TASK STATEMENT | Transcribe the records in full.

DATASET |
■ ■ ■
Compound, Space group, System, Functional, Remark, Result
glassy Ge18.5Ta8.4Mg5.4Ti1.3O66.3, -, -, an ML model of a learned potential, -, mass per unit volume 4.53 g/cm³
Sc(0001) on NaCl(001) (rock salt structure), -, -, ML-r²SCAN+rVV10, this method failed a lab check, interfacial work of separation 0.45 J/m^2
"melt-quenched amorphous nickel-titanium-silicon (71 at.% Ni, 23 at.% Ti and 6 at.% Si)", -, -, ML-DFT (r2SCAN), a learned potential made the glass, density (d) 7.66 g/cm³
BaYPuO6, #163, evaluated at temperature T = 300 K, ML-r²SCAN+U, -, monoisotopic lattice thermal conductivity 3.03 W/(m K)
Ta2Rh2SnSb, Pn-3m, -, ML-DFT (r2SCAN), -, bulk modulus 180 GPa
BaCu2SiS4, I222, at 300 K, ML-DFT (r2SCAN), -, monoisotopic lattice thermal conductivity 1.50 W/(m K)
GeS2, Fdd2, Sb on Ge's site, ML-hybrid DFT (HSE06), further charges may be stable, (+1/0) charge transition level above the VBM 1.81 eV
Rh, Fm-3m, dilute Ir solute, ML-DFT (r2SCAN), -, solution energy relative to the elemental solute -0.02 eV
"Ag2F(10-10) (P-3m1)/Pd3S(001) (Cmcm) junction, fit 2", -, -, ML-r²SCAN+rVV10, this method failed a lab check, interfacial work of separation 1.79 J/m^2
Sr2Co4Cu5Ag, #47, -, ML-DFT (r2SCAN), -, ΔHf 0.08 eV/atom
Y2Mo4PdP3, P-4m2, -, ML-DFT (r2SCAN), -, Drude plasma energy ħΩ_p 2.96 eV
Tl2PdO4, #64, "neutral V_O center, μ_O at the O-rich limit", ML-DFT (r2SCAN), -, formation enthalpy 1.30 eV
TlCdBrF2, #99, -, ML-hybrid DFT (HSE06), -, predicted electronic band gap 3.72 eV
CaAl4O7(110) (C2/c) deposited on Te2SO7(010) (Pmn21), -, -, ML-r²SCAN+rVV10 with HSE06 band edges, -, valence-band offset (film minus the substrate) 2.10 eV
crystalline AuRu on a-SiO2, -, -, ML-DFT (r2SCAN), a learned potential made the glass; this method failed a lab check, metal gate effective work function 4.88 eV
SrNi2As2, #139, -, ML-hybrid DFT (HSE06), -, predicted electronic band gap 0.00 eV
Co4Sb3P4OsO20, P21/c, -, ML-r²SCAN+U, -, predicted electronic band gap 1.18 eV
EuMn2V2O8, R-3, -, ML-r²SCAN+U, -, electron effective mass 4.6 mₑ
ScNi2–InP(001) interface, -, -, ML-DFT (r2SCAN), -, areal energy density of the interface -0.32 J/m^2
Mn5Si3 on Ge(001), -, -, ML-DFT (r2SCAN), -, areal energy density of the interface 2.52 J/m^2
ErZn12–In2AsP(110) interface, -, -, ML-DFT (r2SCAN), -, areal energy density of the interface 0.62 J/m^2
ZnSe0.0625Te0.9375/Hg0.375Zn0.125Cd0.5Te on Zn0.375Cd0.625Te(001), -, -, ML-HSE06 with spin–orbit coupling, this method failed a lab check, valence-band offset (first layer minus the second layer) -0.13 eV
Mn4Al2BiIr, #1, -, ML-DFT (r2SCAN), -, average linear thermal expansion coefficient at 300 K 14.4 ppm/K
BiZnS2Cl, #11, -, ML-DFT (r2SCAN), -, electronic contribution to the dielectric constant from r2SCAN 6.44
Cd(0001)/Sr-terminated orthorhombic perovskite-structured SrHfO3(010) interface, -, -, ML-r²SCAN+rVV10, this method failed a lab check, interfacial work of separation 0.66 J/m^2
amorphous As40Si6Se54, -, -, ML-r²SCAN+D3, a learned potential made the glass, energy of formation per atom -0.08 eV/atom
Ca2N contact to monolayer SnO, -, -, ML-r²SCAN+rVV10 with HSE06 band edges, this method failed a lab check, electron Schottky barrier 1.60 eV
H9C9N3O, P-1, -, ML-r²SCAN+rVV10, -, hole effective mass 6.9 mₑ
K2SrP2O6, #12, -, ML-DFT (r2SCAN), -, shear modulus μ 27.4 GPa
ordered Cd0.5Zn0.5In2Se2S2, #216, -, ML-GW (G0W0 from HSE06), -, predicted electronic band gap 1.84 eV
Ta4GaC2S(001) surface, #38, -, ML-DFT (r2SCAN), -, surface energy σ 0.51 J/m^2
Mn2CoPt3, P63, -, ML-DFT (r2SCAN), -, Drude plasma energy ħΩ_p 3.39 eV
■ ■ ■
COMPLETED TASK |
Compound, Space group, System, Functional, Remark, Result
glassy Ge18.5Ta8.4Mg5.4Ti1.3O66.3, -, -, an ML model of a learned potential, -, mass per unit volume 4.53 g/cm³
Sc(0001) on NaCl(001) (rock salt structure), -, -, ML-r²SCAN+rVV10, this method failed a lab check, interfacial work of separation 0.45 J/m^2
"melt-quenched amorphous nickel-titanium-silicon (71 at.% Ni, 23 at.% Ti and 6 at.% Si)", -, -, ML-DFT (r2SCAN), a learned potential made the glass, density (d) 7.66 g/cm³
BaYPuO6, #163, evaluated at temperature T = 300 K, ML-r²SCAN+U, -, monoisotopic lattice thermal conductivity 3.03 W/(m K)
Ta2Rh2SnSb, Pn-3m, -, ML-DFT (r2SCAN), -, bulk modulus 180 GPa
BaCu2SiS4, I222, at 300 K, ML-DFT (r2SCAN), -, monoisotopic lattice thermal conductivity 1.50 W/(m K)
GeS2, Fdd2, Sb on Ge's site, ML-hybrid DFT (HSE06), further charges may be stable, (+1/0) charge transition level above the VBM 1.81 eV
Rh, Fm-3m, dilute Ir solute, ML-DFT (r2SCAN), -, solution energy relative to the elemental solute -0.02 eV
"Ag2F(10-10) (P-3m1)/Pd3S(001) (Cmcm) junction, fit 2", -, -, ML-r²SCAN+rVV10, this method failed a lab check, interfacial work of separation 1.79 J/m^2
Sr2Co4Cu5Ag, #47, -, ML-DFT (r2SCAN), -, ΔHf 0.08 eV/atom
Y2Mo4PdP3, P-4m2, -, ML-DFT (r2SCAN), -, Drude plasma energy ħΩ_p 2.96 eV
Tl2PdO4, #64, "neutral V_O center, μ_O at the O-rich limit", ML-DFT (r2SCAN), -, formation enthalpy 1.30 eV
TlCdBrF2, #99, -, ML-hybrid DFT (HSE06), -, predicted electronic band gap 3.72 eV
CaAl4O7(110) (C2/c) deposited on Te2SO7(010) (Pmn21), -, -, ML-r²SCAN+rVV10 with HSE06 band edges, -, valence-band offset (film minus the substrate) 2.10 eV
crystalline AuRu on a-SiO2, -, -, ML-DFT (r2SCAN), a learned potential made the glass; this method failed a lab check, metal gate effective work function 4.88 eV
SrNi2As2, #139, -, ML-hybrid DFT (HSE06), -, predicted electronic band gap 0.00 eV
Co4Sb3P4OsO20, P21/c, -, ML-r²SCAN+U, -, predicted electronic band gap 1.18 eV
EuMn2V2O8, R-3, -, ML-r²SCAN+U, -, electron effective mass 4.6 mₑ
ScNi2–InP(001) interface, -, -, ML-DFT (r2SCAN), -, areal energy density of the interface -0.32 J/m^2
Mn5Si3 on Ge(001), -, -, ML-DFT (r2SCAN), -, areal energy density of the interface 2.52 J/m^2
ErZn12–In2AsP(110) interface, -, -, ML-DFT (r2SCAN), -, areal energy density of the interface 0.62 J/m^2
ZnSe0.0625Te0.9375/Hg0.375Zn0.125Cd0.5Te on Zn0.375Cd0.625Te(001), -, -, ML-HSE06 with spin–orbit coupling, this method failed a lab check, valence-band offset (first layer minus the second layer) -0.13 eV
Mn4Al2BiIr, #1, -, ML-DFT (r2SCAN), -, average linear thermal expansion coefficient at 300 K 14.4 ppm/K
BiZnS2Cl, #11, -, ML-DFT (r2SCAN), -, electronic contribution to the dielectric constant from r2SCAN 6.44
Cd(0001)/Sr-terminated orthorhombic perovskite-structured SrHfO3(010) interface, -, -, ML-r²SCAN+rVV10, this method failed a lab check, interfacial work of separation 0.66 J/m^2
amorphous As40Si6Se54, -, -, ML-r²SCAN+D3, a learned potential made the glass, energy of formation per atom -0.08 eV/atom
Ca2N contact to monolayer SnO, -, -, ML-r²SCAN+rVV10 with HSE06 band edges, this method failed a lab check, electron Schottky barrier 1.60 eV
H9C9N3O, P-1, -, ML-r²SCAN+rVV10, -, hole effective mass 6.9 mₑ
K2SrP2O6, #12, -, ML-DFT (r2SCAN), -, shear modulus μ 27.4 GPa
ordered Cd0.5Zn0.5In2Se2S2, #216, -, ML-GW (G0W0 from HSE06), -, predicted electronic band gap 1.84 eV
Ta4GaC2S(001) surface, #38, -, ML-DFT (r2SCAN), -, surface energy σ 0.51 J/m^2
Mn2CoPt3, P63, -, ML-DFT (r2SCAN), -, Drude plasma energy ħΩ_p 3.39 eV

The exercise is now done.